» **Work required**
In the entries that follow, the line with "Si 3.844 9.609 8.327" opens the range and the line with "Si 5.757 9.62 12.536" closes it; repeat that range exactly, both lines included.

------ Task input

Relaxed structures from a DFT study of the reaction OH* → O* + H* (decomposition of an adsorbed fragment; the group's H moves to a surface Si atom that is two bonds from its site, and its O atom bonds to a surface Si atom that is bonded to its site) at the two atoms of one dimer (Si-OH and Si-H) on otherwise clean Si(001)-2×1

They can include metastable forms and reference structures, such as a clean host or a free molecule. Learned potentials proposed many of the starting structures, and made any amorphous part.

A slab (H34OSi112), relaxed in r2SCAN+rVV10 with the first 64 atoms held:
147
Lattice="15.3748 0 0 0 15.3748 0 0 0 22.5" pbc="T T F"
H 1.922 0.789 6
H 5.766 0.789 6
H 9.609 0.789 6
H 13.453 0.789 6
H 1.922 3.055 6
H 5.766 3.055 6
H 9.609 3.055 6
H 13.453 3.055 6
H 1.922 4.633 6
H 5.766 4.633 6
H 9.609 4.633 6
H 13.453 4.633 6
H 1.922 6.899 6
H 5.766 6.899 6
H 9.609 6.899 6
H 13.453 6.899 6
H 1.922 8.476 6
H 5.766 8.476 6
H 9.609 8.476 6
H 13.453 8.476 6
H 1.922 10.742 6
H 5.766 10.742 6
H 9.609 10.742 6
H 13.453 10.742 6
H 1.922 12.32 6
H 5.766 12.32 6
H 9.609 12.32 6
H 13.453 12.32 6
H 1.922 14.586 6
H 5.766 14.586 6
H 9.609 14.586 6
H 13.453 14.586 6
Si 1.922 1.922 6.968
Si 5.766 1.922 6.968
Si 9.609 1.922 6.968
Si 13.453 1.922 6.968
Si 1.922 5.766 6.968
Si 5.766 5.766 6.968
Si 9.609 5.766 6.968
Si 13.453 5.766 6.968
Si 1.922 9.609 6.968
Si 5.766 9.609 6.968
Si 9.609 9.609 6.968
Si 13.453 9.609 6.968
Si 1.922 13.453 6.968
Si 5.766 13.453 6.968
Si 9.609 13.453 6.968
Si 13.453 13.453 6.968
Si 0 1.922 8.327
Si 3.844 1.922 8.327
Si 7.687 1.922 8.327
Si 11.531 1.922 8.327
Si 0 5.766 8.327
Si 3.844 5.766 8.327
Si 7.687 5.766 8.327
Si 11.531 5.766 8.327
Si 0 9.609 8.327
Si 3.844 9.609 8.327
Si 7.687 9.609 8.327
Si 11.531 9.609 8.327
Si 0 13.453 8.327
Si 3.844 13.453 8.327
Si 7.687 13.453 8.327
Si 11.531 13.453 8.327
Si 7.675 -0.001 9.687
Si 11.591 0.001 9.685
Si 15.356 0 9.686
Si 3.859 3.841 9.68
Si 7.643 3.848 9.692
Si 11.545 3.846 9.688
Si 15.317 3.841 9.675
Si 3.901 7.689 9.676
Si 7.663 7.686 9.683
Si 11.577 7.684 9.689
Si 15.355 7.688 9.681
Si 3.863 11.534 9.683
Si 7.638 11.528 9.692
Si 11.542 11.53 9.689
Si 15.318 11.535 9.674
Si 3.905 15.373 9.679
Si 1.952 0 10.938
Si 1.892 3.84 10.937
Si 1.948 7.688 10.936
Si 1.894 11.533 10.937
Si 9.639 0.001 10.953
Si 9.592 3.866 10.978
Si 9.618 7.671 10.956
Si 9.588 11.507 10.977
Si 13.48 0.004 11.144
Si 5.738 3.837 11.125
Si 13.436 3.831 11.126
Si 5.781 7.693 11.131
Si 13.476 7.687 11.131
Si 5.739 11.537 11.136
Si 13.435 11.548 11.122
Si 5.791 15.366 11.133
Si 1.92 1.92 12.267
Si 9.646 1.929 12.272
Si 1.919 5.765 12.259
Si 9.609 5.786 12.326
Si 1.923 9.611 12.262
Si 9.582 9.569 12.299
Si 9.614 13.449 12.284
Si 1.92 13.454 12.266
Si 5.747 1.914 12.529
Si 5.734 5.758 12.517
Si 13.473 5.755 12.519
Si 5.757 9.62 12.536
Si 13.48 9.628 12.511
Si 13.446 1.921 12.555
Si 5.767 13.454 12.556
Si 13.455 13.456 12.551
Si 3.733 1.811 13.803
Si 11.417 1.864 13.805
Si 0.103 2.029 13.8
Si 7.781 1.953 13.761
Si 0.109 5.654 13.792
Si 7.736 5.75 13.777
Si 11.464 5.759 13.777
Si 3.728 5.875 13.793
Si 3.736 9.505 13.794
Si 11.462 9.595 13.752
Si 0.11 9.724 13.796
Si 7.77 9.69 13.798
Si 0.107 13.348 13.803
Si 7.795 13.352 13.818
Si 3.734 13.561 13.802
Si 11.436 13.582 13.822
Si 0.989 0.003 14.538
Si 2.852 3.843 14.532
Si 0.987 7.688 14.525
Si 2.848 11.531 14.533
Si 10.517 11.578 14.541
Si 8.731 15.354 14.546
Si 8.458 3.849 14.944
Si 10.856 3.826 14.984
Si 8.029 7.712 15.038
Si 11.135 7.684 15.101
Si 8.306 11.519 15.232
Si 10.947 0.031 15.259
Si 0.629 3.843 15.257
Si 3.212 7.69 15.254
Si 0.624 11.533 15.265
Si 3.214 15.373 15.264
O 9.575 7.681 15.642
H 12.026 7.712 16.291
H 11.356 3.84 16.389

------------

» **Solution for this task**
Si 3.844 9.609 8.327
Si 7.687 9.609 8.327
Si 11.531 9.609 8.327
Si 0 13.453 8.327
Si 3.844 13.453 8.327
Si 7.687 13.453 8.327
Si 11.531 13.453 8.327
Si 7.675 -0.001 9.687
Si 11.591 0.001 9.685
Si 15.356 0 9.686
Si 3.859 3.841 9.68
Si 7.643 3.848 9.692
Si 11.545 3.846 9.688
Si 15.317 3.841 9.675
Si 3.901 7.689 9.676
Si 7.663 7.686 9.683
Si 11.577 7.684 9.689
Si 15.355 7.688 9.681
Si 3.863 11.534 9.683
Si 7.638 11.528 9.692
Si 11.542 11.53 9.689
Si 15.318 11.535 9.674
Si 3.905 15.373 9.679
Si 1.952 0 10.938
Si 1.892 3.84 10.937
Si 1.948 7.688 10.936
Si 1.894 11.533 10.937
Si 9.639 0.001 10.953
Si 9.592 3.866 10.978
Si 9.618 7.671 10.956
Si 9.588 11.507 10.977
Si 13.48 0.004 11.144
Si 5.738 3.837 11.125
Si 13.436 3.831 11.126
Si 5.781 7.693 11.131
Si 13.476 7.687 11.131
Si 5.739 11.537 11.136
Si 13.435 11.548 11.122
Si 5.791 15.366 11.133
Si 1.92 1.92 12.267
Si 9.646 1.929 12.272
Si 1.919 5.765 12.259
Si 9.609 5.786 12.326
Si 1.923 9.611 12.262
Si 9.582 9.569 12.299
Si 9.614 13.449 12.284
Si 1.92 13.454 12.266
Si 5.747 1.914 12.529
Si 5.734 5.758 12.517
Si 13.473 5.755 12.519
Si 5.757 9.62 12.536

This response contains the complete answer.